__Exercise__. From the entries below, list each line with "tetragonal".

━━━━

r2SCAN predicts that PdTa (P4/nmm, #129) has a per-atom electron population of the occupied Ta(5d) states of 3.9, an E_F-referenced center of mass of the occupied Ta 5d partial DOS of -2.90 eV, a per-atom electron population of the occupied Pd(4d) states of 9.1 and an E_F-referenced center of mass of the occupied Pd 4d partial DOS of -3.98 eV.
r2SCAN+rVV10 gives SnLa2Se (Cmcm, #63) a per-atom electron population of the occupied La(5d) states of 2.2, an E_F-referenced center of mass of the occupied La 5d partial DOS of -2.46 eV, a per-atom electron population of the occupied La(4f) states of 0.1, an E_F-referenced center of mass of the occupied La 4f partial DOS of -2.09 eV, a per-atom electron population of the occupied Sn(5s) states of 1.3 and an E_F-referenced center of mass of the occupied Sn 5s partial DOS of -7.35 eV.
r2SCAN gives Al5PtLa (P4/mmm, #123) a per-atom electron population of the occupied La(5d) states of 2.9, an E_F-referenced center of mass of the occupied La 5d partial DOS of -2.70 eV, a per-atom electron population of the occupied La(4f) states of 0.2, an E_F-referenced center of mass of the occupied La 4f partial DOS of -1.44 eV, a per-atom electron population of the occupied Pt(5d) states of 9.0 and an E_F-referenced center of mass of the occupied Pt 5d partial DOS of -4.94 eV.
r2SCAN+rVV10 gives UPm2Sr3P6 (C2/m, #12) a per-atom electron population of the occupied Pm(5d) states of 2.0, a per-atom electron population of the occupied U(6d) states of 3.0, a per-atom electron population of the occupied U(5f) states of 2.7, an occupied U 5f band centre relative to the VBM of -0.65 eV, a per-atom electron population of the occupied P(3p) states of 4.1 and an occupied P 3p band centre relative to the VBM of -1.31 eV.
r2SCAN gives HfZr2Ni4Si4 (Immm) a per-atom electron population of the occupied Hf(5d) states of 3.3, an E_F-referenced center of mass of the occupied Hf 5d partial DOS of -2.79 eV, a per-atom electron population of the occupied Zr(4d) states of 3.2, an E_F-referenced center of mass of the occupied Zr 4d partial DOS of -3.05 eV, a per-atom electron population of the occupied Ni(3d) states of 8.9 and an E_F-referenced center of mass of the occupied Ni 3d partial DOS of -2.51 eV.
r2SCAN+rVV10 gives PbCs2PoSe (P2_1/m, #11) a per-atom electron population of the occupied Cs(5p) states of 6.0, an occupied Cs 5p band centre relative to the VBM of -8.58 eV, a per-atom electron population of the occupied Pb(6s) states of 1.8, an occupied Pb 6s band centre relative to the VBM of -7.54 eV, a per-atom electron population of the occupied Pb(6p) states of 2.0 and a per-atom electron population of the occupied Po(6p) states of 4.7.
r2SCAN gives PdPrSi (P2_1/c, #14) a per-atom electron population of the occupied Pr(5d) states of 2.1, an E_F-referenced center of mass of the occupied Pr 5d partial DOS of -2.42 eV, a per-atom electron population of the occupied Pd(4d) states of 9.2, an E_F-referenced center of mass of the occupied Pd 4d partial DOS of -3.62 eV, a per-atom electron population of the occupied Si(3p) states of 3.0 and an E_F-referenced center of mass of the occupied Si 3p partial DOS of -2.70 eV.
r2SCAN gives PbBiO5P (P-1, #2) a per-atom electron population of the occupied Bi(6p) states of 1.4, an occupied Bi 6p band centre relative to the VBM of -3.53 eV, a per-atom electron population of the occupied P(3p) states of 1.0, an occupied P 3p band centre relative to the VBM of -5.13 eV, a per-atom electron population of the occupied O(2p) states of 5.0 and an occupied O 2p band centre relative to the VBM of -2.76 eV.
r2SCAN+rVV10 predicts that Ge2SbS3 (P21/m) has a per-atom electron population of the occupied S(3p) states of 4.4 and an E_F-referenced center of mass of the occupied S 3p partial DOS of -3.60 eV.
r2SCAN gives Ga2Ti5Sb (I4/mcm, #140) a per-atom electron population of the occupied Sb(5s) states of 1.5, an E_F-referenced center of mass of the occupied Sb 5s partial DOS of -10.54 eV, a per-atom electron population of the occupied Sb(5p) states of 3.8 and an E_F-referenced center of mass of the occupied Sb 5p partial DOS of -3.86 eV.
r2SCAN gives dibismuth trisulfate (P2_1/c, #14) a per-atom electron population of the occupied Bi(6s) states of 1.9, an occupied Bi 6s band centre relative to the VBM of -8.01 eV, a per-atom electron population of the occupied Bi(6p) states of 1.1, an occupied Bi 6p band centre relative to the VBM of -5.42 eV, a per-atom electron population of the occupied S(3p) states of 1.2 and an occupied S 3p band centre relative to the VBM of -6.21 eV.
r2SCAN+rVV10 predicts that W2TeSe3 (Pm, #6) has a per-atom electron population of the occupied Se(4p) states of 4.3 and an E_F-referenced center of mass of the occupied Se 4p partial DOS of -3.66 eV.
r2SCAN gives Al2IrCoFe2Hf2 (P-4m2, #115) a per-atom electron population of the occupied Hf(5d) states of 3.2, an occupied Hf 5d band centre relative to the VBM of -2.91 eV, a per-atom electron population of the occupied Fe(3d) states of 7.0, an occupied Fe 3d band centre relative to the VBM of -1.35 eV, a per-atom electron population of the occupied Co(3d) states of 7.9 and an occupied Co 3d band centre relative to the VBM of -1.95 eV.
r2SCAN+rVV10 predicts that Rb3ThPu2S6 (C2/m) has a per-atom electron population of the occupied Pu(5f) states of 5.5, an E_F-referenced center of mass of the occupied Pu 5f partial DOS of -0.94 eV, a per-atom electron population of the occupied S(3p) states of 4.7 and an E_F-referenced center of mass of the occupied S 3p partial DOS of -3.98 eV.
r2SCAN+rVV10 predicts that C10H13ClN4O (Cc, #9) has a per-atom electron population of the occupied N(2p) states of 3.7, an occupied N 2p band centre relative to the VBM of -4.35 eV, a per-atom electron population of the occupied Cl(3p) states of 5.1 and an occupied Cl 3p band centre relative to the VBM of -3.34 eV.
r2SCAN predicts that ZnCu2Ni9 (P4/mmm, #123) has a per-atom electron population of the occupied Ni(3d) states of 8.9, an E_F-referenced center of mass of the occupied Ni 3d partial DOS of -1.93 eV, a per-atom electron population of the occupied Cu(3d) states of 9.7, an E_F-referenced center of mass of the occupied Cu 3d partial DOS of -3.14 eV, a per-atom electron population of the occupied Zn(3d) states of 10 and an E_F-referenced center of mass of the occupied Zn 3d partial DOS of -7.35 eV.
r2SCAN gives LaPdAgAl2 (P4/nmm) a per-atom electron population of the occupied Ag(4d) states of 9.7, an E_F-referenced center of mass of the occupied Ag 4d partial DOS of -5.61 eV, a per-atom electron population of the occupied Al(3p) states of 2.2 and an E_F-referenced center of mass of the occupied Al 3p partial DOS of -2.52 eV.
r2SCAN predicts that CoPd3 (P4/mmm) has a per-atom electron population of the occupied Co(3d) states of 7.6, an E_F-referenced center of mass of the occupied Co 3d partial DOS of -2.84 eV, a per-atom electron population of the occupied Pd(4d) states of 9.3 and an E_F-referenced center of mass of the occupied Pd 4d partial DOS of -2.81 eV.
r2SCAN gives In3Ti2Sc4N3 (C2/c, #15) a per-atom electron population of the occupied In(5p) states of 2.3, an E_F-referenced center of mass of the occupied In 5p partial DOS of -2.50 eV, a per-atom electron population of the occupied N(2p) states of 4.2 and an E_F-referenced center of mass of the occupied N 2p partial DOS of -4.54 eV.
r2SCAN predicts that Ni4As (I4/m, #87) has a per-atom electron population of the occupied Ni(3d) states of 8.9, an E_F-referenced center of mass of the occupied Ni 3d partial DOS of -1.94 eV, a per-atom electron population of the occupied As(4s) states of 1.6, an E_F-referenced center of mass of the occupied As 4s partial DOS of -12.95 eV, a per-atom electron population of the occupied As(4p) states of 3.8 and an E_F-referenced center of mass of the occupied As 4p partial DOS of -5.81 eV.
r2SCAN+rVV10 gives Ga2InBa2As4 (C2/m, #12) a per-atom electron population of the occupied Ba(5p) states of 6.0, an E_F-referenced center of mass of the occupied Ba 5p partial DOS of -14.40 eV, a per-atom electron population of the occupied In(5s) states of 1.2, an E_F-referenced center of mass of the occupied In 5s partial DOS of -5.31 eV, a per-atom electron population of the occupied In(5p) states of 1.6 and a per-atom electron population of the occupied Ga(4s) states of 1.1.
r2SCAN predicts that V3Ta2P2 (C2/m, #12) has a per-atom electron population of the occupied Ta(5d) states of 4.2, an E_F-referenced center of mass of the occupied Ta 5d partial DOS of -2.72 eV, a per-atom electron population of the occupied V(3d) states of 4.1, an E_F-referenced center of mass of the occupied V 3d partial DOS of -2.06 eV, a per-atom electron population of the occupied P(3p) states of 3.6 and an E_F-referenced center of mass of the occupied P 3p partial DOS of -5.38 eV.
r2SCAN gives AlPtPd2 (I4/mcm, #140) a per-atom electron population of the occupied Pd(4d) states of 9.3, an E_F-referenced center of mass of the occupied Pd 4d partial DOS of -2.98 eV, a per-atom electron population of the occupied Pt(5d) states of 9.1, an E_F-referenced center of mass of the occupied Pt 5d partial DOS of -3.11 eV, a per-atom electron population of the occupied Al(3p) states of 2.0 and an E_F-referenced center of mass of the occupied Al 3p partial DOS of -4.18 eV.
r2SCAN predicts that LiB5O9H2 (P2_1/c, #14) has a per-atom electron population of the occupied H(1s) states of 0.4, an occupied H 1s band centre relative to the VBM of -6.37 eV, a per-atom electron population of the occupied B(2p) states of 1.1, an occupied B 2p band centre relative to the VBM of -4.57 eV, a per-atom electron population of the occupied O(2p) states of 4.9 and an occupied O 2p band centre relative to the VBM of -2.85 eV.
r2SCAN gives FrBiC2O6 (C2/c, #15) a per-atom electron population of the occupied O(2p) states of 4.8 and an occupied O 2p band centre relative to the VBM of -2.94 eV.
r2SCAN gives Ti2Fe3Sn (P63/mmc) a per-atom electron population of the occupied Ti(3d) states of 2.9, an E_F-referenced center of mass of the occupied Ti 3d partial DOS of -1.80 eV, a per-atom electron population of the occupied Fe(3d) states of 6.8, an E_F-referenced center of mass of the occupied Fe 3d partial DOS of -2.59 eV, a per-atom electron population of the occupied Sn(5s) states of 1.4 and an E_F-referenced center of mass of the occupied Sn 5s partial DOS of -8.77 eV.
r2SCAN predicts that Y3MnPt12 (P4/mmm) has a per-atom electron population of the occupied Y(4d) states of 2.2, an E_F-referenced center of mass of the occupied Y 4d partial DOS of -3.40 eV, a per-atom electron population of the occupied Mn(3d) states of 5.4, an E_F-referenced center of mass of the occupied Mn 3d partial DOS of -2.86 eV, a per-atom electron population of the occupied Pt(5d) states of 9.0 and an E_F-referenced center of mass of the occupied Pt 5d partial DOS of -3.11 eV.
r2SCAN predicts that Ca4Pt2Cu (R-3m) has a per-atom electron population of the occupied Pt(5d) states of 9.5, an E_F-referenced center of mass of the occupied Pt 5d partial DOS of -3.13 eV, a per-atom electron population of the occupied Cu(3d) states of 9.9 and an E_F-referenced center of mass of the occupied Cu 3d partial DOS of -2.91 eV.
r2SCAN+U predicts that UNa2Rb3F9 (P-3m1, #164) has a per-atom electron population of the occupied Rb(4p) states of 6.0, an occupied Rb 4p band centre relative to the VBM of -9.87 eV, a per-atom electron population of the occupied U(6d) states of 1.2, an occupied U 6d band centre relative to the VBM of -5.67 eV, a per-atom electron population of the occupied U(5f) states of 2.7 and an occupied U 5f band centre relative to the VBM of -1.34 eV.
r2SCAN predicts that Co12P7 (P-6, #174) has a per-atom electron population of the occupied Co(3d) states of 8.0, an E_F-referenced center of mass of the occupied Co 3d partial DOS of -2.30 eV, a per-atom electron population of the occupied P(3p) states of 3.7 and an E_F-referenced center of mass of the occupied P 3p partial DOS of -5.85 eV.
r2SCAN predicts that NiTi5Sb2 (I4/mcm, #140) has a per-atom electron population of the occupied Sb(5p) states of 3.8 and an E_F-referenced center of mass of the occupied Sb 5p partial DOS of -3.87 eV.
r2SCAN gives Zr2V4Ga3N3 (C2/c) a per-atom electron population of the occupied Zr(4d) states of 2.8, an E_F-referenced center of mass of the occupied Zr 4d partial DOS of -3.07 eV, a per-atom electron population of the occupied V(3d) states of 3.7, an E_F-referenced center of mass of the occupied V 3d partial DOS of -2.38 eV, a per-atom electron population of the occupied Ga(4s) states of 1.0 and an E_F-referenced center of mass of the occupied Ga 4s partial DOS of -7.36 eV.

According to vdW-DF2, MgY₃Al₂ (space group P4/mmm) has a density of states within about 0.2 eV of the Fermi level of 0.607 states/eV per atom.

Calculated properties

When wurtzite boron nitride is calculated with r2SCAN-L, the calculated maximum gap around the Fermi energy is 5.535 eV and the calculated E_LUMO − E_HOMO is 5.535 eV. As measured, BN (h-BN, P63/mmc) has a band gap of 6.1 eV.
When zinc gallate [Imma, orthorhombic] is calculated with r2SCAN+rVV10, the calculated maximum gap around the Fermi energy is 2.095 eV and the calculated E_LUMO − E_HOMO is 2.095 eV.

hexagonal Hf2CrB6 [P6/mmm] by r²SCAN -> reflectance at 450 nm 46 %, reflectance at 550 nm 44 %, reflectance at 633 nm 45 %, reflectance at 650 nm 46 %
Ca4BiAs2 [I-42d] by r²SCAN+rVV10 -> reflectance at 450 nm 38 %, reflectance at 550 nm 29 %, reflectance at 633 nm 19 %, reflectance at 650 nm 18 %
tetragonal Ba2IrInN [P4/mmm] by r²SCAN+rVV10 -> reflectance at 450 nm 46 %, reflectance at 550 nm 46 %, reflectance at 633 nm 58 %, reflectance at 650 nm 60 %
tetragonal Y3MgAl2 [P4/mmm] by r²SCAN -> reflectance at 450 nm 56 %, reflectance at 550 nm 60 %, reflectance at 633 nm 59 %, reflectance at 650 nm 60 %
hexagonal Mg2TaAlB8 [P6/mmm] by r²SCAN -> reflectance at 450 nm 39 %, reflectance at 550 nm 44 %, reflectance at 633 nm 49 %, reflectance at 650 nm 50 %
hexagonal HfZrBiAs [P6_3mc] by r²SCAN -> reflectance at 450 nm 50 %, reflectance at 550 nm 44 %, reflectance at 633 nm 45 %, reflectance at 650 nm 44 %
tetragonal Sc2Al [I4/mmm] by r²SCAN -> reflectance at 450 nm 44 %, reflectance at 550 nm 48 %, reflectance at 633 nm 62 %, reflectance at 650 nm 63 %
monoclinic Tl6Te3S [C2/m] by r²SCAN+rVV10 -> reflectance at 450 nm 51 %, reflectance at 550 nm 51 %, reflectance at 633 nm 47 %, reflectance at 650 nm 47 %
tetragonal Fe5Co [P4/mmm] by r²SCAN -> reflectance at 450 nm 49 %, reflectance at 550 nm 52 %, reflectance at 633 nm 55 %, reflectance at 650 nm 55 %
cubic SrPt6P2 [Pa-3] by r²SCAN -> reflectance at 450 nm 47 %, reflectance at 550 nm 48 %, reflectance at 633 nm 55 %, reflectance at 650 nm 55 %
VCrPd [P4/nmm] by r²SCAN -> reflectance at 450 nm 55 %, reflectance at 550 nm 58 %, reflectance at 633 nm 58 %, reflectance at 650 nm 58 %
tetragonal La2Pt3AuSn4 [P-4m2] by r²SCAN -> reflectance at 450 nm 39 %, reflectance at 550 nm 51 %, reflectance at 633 nm 51 %, reflectance at 650 nm 51 %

We ran PET-OMAD-S (machine-learned potential) on a neutral Te antisite on the Pb site (next to 2 S and 4 Te) in ordered PbS₀.₅Te₀.₅ (P1̄, no. 2) (32-atom cell, chemical potentials of the pure elements) and found that its defect formation energy is 1.4 eV. We ran DFT-LDA on a neutral Ba vacancy in Ba2Bi2O2Te3 (C2/m) (27-atom cell, from the pure elements) (remark: doubtful: it includes the strain energy of another functional's geometry) and found that its defect formation energy is 6.9 eV. We ran PET-OMat-S (machine-learned potential) on a neutral Mo antisite on the S site (site 5 of 8) in TaWMo₂S₈ (Pm, no. 6) (24-atom cell, chemical potentials of the pure elements) (remark: doubtful: it includes the strain energy of another functional's geometry) and found that its defect formation energy is 4.3 eV. When a neutral Cu antisite on the S site (next to 3 Cr and 1 Cu) in breathing pyrochlore CuGaCr₄S₈ (28-atom cell, chemical potentials of the pure elements) is calculated with SOGGA11 (remark: not the ground state; doubtful: it includes the strain energy of another functional's geometry), the defect formation energy is 2.9 eV. We ran PET-OMat-S (machine-learned potential) on a neutral In vacancy (site 1 of 6) in In₆P₄AsSb (P3m1, no. 156) (36-atom cell, chemical potentials of the pure elements) and found that its defect formation energy is 3.6 eV. When a neutral Cu vacancy (site 1 of 2) in Cu₄ZnAl₃ (Pmma, no. 51) (32-atom cell, chemical potentials of the pure elements) is calculated with PET-OMat-S (machine-learned potential), the defect formation energy is 0.6 eV. When a neutral Sr vacancy in Sr₂MgS₃ (P3̄m1, no. 164) (24-atom cell, chemical potentials of the pure elements) is calculated with r2SCAN+rVV10, the defect formation energy is 7.9 eV. We ran HSE06 hybrid DFT on a neutral Mg vacancy in Sr₂MgCu₃As₄ (P4̄m2, no. 115) (40-atom cell, chemical potentials of the pure elements) (remark: doubtful: it includes the strain energy of another functional's geometry) and found that its defect formation energy is 2.3 eV.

━━━━

__Answer space__.
tetragonal Ba2IrInN [P4/mmm] by r²SCAN+rVV10 -> reflectance at 450 nm 46 %, reflectance at 550 nm 46 %, reflectance at 633 nm 58 %, reflectance at 650 nm 60 %
tetragonal Y3MgAl2 [P4/mmm] by r²SCAN -> reflectance at 450 nm 56 %, reflectance at 550 nm 60 %, reflectance at 633 nm 59 %, reflectance at 650 nm 60 %
tetragonal Sc2Al [I4/mmm] by r²SCAN -> reflectance at 450 nm 44 %, reflectance at 550 nm 48 %, reflectance at 633 nm 62 %, reflectance at 650 nm 63 %
tetragonal Fe5Co [P4/mmm] by r²SCAN -> reflectance at 450 nm 49 %, reflectance at 550 nm 52 %, reflectance at 633 nm 55 %, reflectance at 650 nm 55 %
tetragonal La2Pt3AuSn4 [P-4m2] by r²SCAN -> reflectance at 450 nm 39 %, reflectance at 550 nm 51 %, reflectance at 633 nm 51 %, reflectance at 650 nm 51 %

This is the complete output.